- _WORK TASK_
When you reach the line with "Ga-Zn mixed oxide" in the data below, begin printing lines exactly, and stop once the line with "In-Ga mixed oxide" has been printed.

- _Saved entries_
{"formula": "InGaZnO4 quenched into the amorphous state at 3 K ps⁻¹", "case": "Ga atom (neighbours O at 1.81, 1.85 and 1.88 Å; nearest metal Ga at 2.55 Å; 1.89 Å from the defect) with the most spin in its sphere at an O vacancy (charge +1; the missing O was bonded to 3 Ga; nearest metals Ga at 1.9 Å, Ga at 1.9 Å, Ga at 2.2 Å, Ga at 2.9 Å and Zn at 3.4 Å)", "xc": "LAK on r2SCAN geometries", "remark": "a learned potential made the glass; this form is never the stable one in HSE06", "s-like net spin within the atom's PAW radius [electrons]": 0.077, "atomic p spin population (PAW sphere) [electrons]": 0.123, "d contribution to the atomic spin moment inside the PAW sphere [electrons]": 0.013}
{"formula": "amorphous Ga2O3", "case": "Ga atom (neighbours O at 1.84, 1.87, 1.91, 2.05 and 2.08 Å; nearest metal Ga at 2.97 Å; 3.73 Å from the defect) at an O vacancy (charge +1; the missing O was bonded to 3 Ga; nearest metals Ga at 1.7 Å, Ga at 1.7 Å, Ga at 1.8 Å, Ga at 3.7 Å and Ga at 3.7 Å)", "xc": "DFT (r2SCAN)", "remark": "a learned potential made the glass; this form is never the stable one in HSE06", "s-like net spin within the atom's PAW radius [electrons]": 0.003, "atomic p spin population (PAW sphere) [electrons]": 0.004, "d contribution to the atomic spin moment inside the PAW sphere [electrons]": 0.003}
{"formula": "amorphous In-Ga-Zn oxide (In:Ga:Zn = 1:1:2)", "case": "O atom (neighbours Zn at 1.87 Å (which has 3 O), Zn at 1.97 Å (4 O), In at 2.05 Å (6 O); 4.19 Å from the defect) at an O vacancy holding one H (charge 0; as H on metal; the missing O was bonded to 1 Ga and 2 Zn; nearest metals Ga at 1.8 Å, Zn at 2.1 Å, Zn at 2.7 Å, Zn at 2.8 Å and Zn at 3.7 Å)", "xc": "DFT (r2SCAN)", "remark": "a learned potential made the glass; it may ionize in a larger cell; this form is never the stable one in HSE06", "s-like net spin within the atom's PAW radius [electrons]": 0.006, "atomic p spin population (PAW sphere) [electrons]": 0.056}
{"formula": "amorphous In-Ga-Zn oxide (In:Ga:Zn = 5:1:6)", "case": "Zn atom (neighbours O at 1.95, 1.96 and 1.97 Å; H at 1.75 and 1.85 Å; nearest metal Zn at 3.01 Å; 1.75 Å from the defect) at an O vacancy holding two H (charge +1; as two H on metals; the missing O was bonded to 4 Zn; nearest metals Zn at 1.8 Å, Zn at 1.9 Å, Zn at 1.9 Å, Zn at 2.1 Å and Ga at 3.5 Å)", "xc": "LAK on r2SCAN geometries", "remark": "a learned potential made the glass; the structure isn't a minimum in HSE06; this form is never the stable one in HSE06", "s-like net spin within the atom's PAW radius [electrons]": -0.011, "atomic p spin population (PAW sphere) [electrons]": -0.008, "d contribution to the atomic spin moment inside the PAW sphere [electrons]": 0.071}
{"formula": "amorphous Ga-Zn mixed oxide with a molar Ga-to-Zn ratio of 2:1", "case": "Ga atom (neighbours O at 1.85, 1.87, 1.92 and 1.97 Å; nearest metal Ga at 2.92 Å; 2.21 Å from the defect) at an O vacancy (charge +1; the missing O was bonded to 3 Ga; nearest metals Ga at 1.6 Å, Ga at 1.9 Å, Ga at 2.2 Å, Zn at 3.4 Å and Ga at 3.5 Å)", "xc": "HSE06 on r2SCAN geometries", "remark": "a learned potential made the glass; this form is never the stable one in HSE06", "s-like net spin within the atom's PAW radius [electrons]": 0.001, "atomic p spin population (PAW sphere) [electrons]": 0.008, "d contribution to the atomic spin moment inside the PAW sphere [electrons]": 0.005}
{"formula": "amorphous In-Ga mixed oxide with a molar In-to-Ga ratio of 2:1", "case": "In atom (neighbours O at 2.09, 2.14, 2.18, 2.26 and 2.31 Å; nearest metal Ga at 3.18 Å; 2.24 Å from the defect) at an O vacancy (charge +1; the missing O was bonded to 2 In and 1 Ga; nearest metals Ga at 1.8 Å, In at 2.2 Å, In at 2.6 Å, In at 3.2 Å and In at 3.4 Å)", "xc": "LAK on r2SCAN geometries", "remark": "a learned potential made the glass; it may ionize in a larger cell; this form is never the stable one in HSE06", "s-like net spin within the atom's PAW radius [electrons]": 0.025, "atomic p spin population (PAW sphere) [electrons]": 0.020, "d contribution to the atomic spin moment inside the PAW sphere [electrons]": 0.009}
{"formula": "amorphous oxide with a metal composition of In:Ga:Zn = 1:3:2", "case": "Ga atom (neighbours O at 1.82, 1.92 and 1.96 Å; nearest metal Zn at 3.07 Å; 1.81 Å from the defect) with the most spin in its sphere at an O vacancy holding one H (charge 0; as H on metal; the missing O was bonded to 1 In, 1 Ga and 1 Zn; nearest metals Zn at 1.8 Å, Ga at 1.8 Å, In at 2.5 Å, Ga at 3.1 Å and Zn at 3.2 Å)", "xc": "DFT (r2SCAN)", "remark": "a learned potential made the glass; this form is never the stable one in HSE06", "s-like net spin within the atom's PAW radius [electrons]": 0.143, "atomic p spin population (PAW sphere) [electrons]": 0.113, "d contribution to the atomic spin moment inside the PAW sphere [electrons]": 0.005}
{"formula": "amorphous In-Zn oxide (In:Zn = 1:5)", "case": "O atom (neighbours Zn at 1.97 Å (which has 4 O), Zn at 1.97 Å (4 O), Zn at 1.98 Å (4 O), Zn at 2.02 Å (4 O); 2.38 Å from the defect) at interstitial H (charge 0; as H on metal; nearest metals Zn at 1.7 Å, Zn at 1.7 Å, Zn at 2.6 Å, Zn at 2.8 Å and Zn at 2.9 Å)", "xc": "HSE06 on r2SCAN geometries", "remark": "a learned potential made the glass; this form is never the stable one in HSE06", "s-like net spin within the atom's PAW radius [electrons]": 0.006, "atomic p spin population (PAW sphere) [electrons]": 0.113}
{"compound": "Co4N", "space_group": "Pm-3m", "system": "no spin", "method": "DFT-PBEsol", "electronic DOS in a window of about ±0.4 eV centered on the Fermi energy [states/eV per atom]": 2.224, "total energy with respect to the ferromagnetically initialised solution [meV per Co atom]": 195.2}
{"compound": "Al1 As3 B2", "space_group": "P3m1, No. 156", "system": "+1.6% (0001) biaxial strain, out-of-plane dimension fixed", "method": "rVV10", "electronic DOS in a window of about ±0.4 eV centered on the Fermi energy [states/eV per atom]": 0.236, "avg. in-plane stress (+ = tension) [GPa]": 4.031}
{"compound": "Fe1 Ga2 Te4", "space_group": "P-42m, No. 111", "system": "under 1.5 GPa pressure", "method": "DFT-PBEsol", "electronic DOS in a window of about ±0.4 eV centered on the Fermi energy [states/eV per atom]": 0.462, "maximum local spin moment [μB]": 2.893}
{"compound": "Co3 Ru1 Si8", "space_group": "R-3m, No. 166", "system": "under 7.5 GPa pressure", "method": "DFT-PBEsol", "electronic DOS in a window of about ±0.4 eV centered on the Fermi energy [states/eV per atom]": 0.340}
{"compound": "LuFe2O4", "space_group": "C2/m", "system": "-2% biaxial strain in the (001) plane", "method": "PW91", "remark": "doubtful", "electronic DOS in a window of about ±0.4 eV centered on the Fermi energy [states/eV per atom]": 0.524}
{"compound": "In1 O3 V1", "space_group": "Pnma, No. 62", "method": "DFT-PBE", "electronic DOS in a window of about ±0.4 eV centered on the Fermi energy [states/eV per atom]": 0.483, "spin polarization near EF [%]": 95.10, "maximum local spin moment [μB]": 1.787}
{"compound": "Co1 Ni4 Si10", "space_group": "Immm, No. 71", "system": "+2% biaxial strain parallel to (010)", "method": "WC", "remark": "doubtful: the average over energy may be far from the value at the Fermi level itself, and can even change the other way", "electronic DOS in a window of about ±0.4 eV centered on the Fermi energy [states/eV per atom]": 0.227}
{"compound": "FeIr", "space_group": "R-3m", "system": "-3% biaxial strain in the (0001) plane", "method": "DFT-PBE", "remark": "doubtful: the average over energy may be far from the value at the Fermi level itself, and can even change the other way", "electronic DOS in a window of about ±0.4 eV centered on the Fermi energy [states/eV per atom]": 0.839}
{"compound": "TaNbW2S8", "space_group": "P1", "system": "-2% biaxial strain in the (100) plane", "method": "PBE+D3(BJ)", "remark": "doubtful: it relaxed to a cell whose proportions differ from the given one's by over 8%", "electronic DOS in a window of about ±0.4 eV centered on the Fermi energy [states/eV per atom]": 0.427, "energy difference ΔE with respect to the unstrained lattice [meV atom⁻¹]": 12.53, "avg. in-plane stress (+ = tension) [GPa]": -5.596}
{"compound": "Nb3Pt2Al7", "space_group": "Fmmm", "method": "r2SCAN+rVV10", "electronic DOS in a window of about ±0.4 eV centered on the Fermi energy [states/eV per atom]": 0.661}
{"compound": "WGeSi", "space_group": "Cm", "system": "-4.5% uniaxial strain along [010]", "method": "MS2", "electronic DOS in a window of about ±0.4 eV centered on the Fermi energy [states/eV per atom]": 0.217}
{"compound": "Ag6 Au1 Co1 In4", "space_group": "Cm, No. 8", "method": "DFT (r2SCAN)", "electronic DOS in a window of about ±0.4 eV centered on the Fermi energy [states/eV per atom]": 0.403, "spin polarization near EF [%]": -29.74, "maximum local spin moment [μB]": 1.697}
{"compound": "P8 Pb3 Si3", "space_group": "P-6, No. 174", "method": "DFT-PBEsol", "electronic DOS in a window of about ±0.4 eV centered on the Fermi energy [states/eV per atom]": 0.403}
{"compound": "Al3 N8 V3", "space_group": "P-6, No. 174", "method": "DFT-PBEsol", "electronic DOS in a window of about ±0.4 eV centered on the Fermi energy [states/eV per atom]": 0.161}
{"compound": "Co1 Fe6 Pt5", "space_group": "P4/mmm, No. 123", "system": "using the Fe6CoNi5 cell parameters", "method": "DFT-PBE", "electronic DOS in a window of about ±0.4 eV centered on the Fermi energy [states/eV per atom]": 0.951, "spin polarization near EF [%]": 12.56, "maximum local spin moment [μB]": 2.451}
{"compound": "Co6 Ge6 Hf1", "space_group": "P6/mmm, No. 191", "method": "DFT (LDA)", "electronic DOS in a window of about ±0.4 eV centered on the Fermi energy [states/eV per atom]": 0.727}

- _YOUR SOLUTION_
{"formula": "amorphous Ga-Zn mixed oxide with a molar Ga-to-Zn ratio of 2:1", "case": "Ga atom (neighbours O at 1.85, 1.87, 1.92 and 1.97 Å; nearest metal Ga at 2.92 Å; 2.21 Å from the defect) at an O vacancy (charge +1; the missing O was bonded to 3 Ga; nearest metals Ga at 1.6 Å, Ga at 1.9 Å, Ga at 2.2 Å, Zn at 3.4 Å and Ga at 3.5 Å)", "xc": "HSE06 on r2SCAN geometries", "remark": "a learned potential made the glass; this form is never the stable one in HSE06", "s-like net spin within the atom's PAW radius [electrons]": 0.001, "atomic p spin population (PAW sphere) [electrons]": 0.008, "d contribution to the atomic spin moment inside the PAW sphere [electrons]": 0.005}
{"formula": "amorphous In-Ga mixed oxide with a molar In-to-Ga ratio of 2:1", "case": "In atom (neighbours O at 2.09, 2.14, 2.18, 2.26 and 2.31 Å; nearest metal Ga at 3.18 Å; 2.24 Å from the defect) at an O vacancy (charge +1; the missing O was bonded to 2 In and 1 Ga; nearest metals Ga at 1.8 Å, In at 2.2 Å, In at 2.6 Å, In at 3.2 Å and In at 3.4 Å)", "xc": "LAK on r2SCAN geometries", "remark": "a learned potential made the glass; it may ionize in a larger cell; this form is never the stable one in HSE06", "s-like net spin within the atom's PAW radius [electrons]": 0.025, "atomic p spin population (PAW sphere) [electrons]": 0.020, "d contribution to the atomic spin moment inside the PAW sphere [electrons]": 0.009}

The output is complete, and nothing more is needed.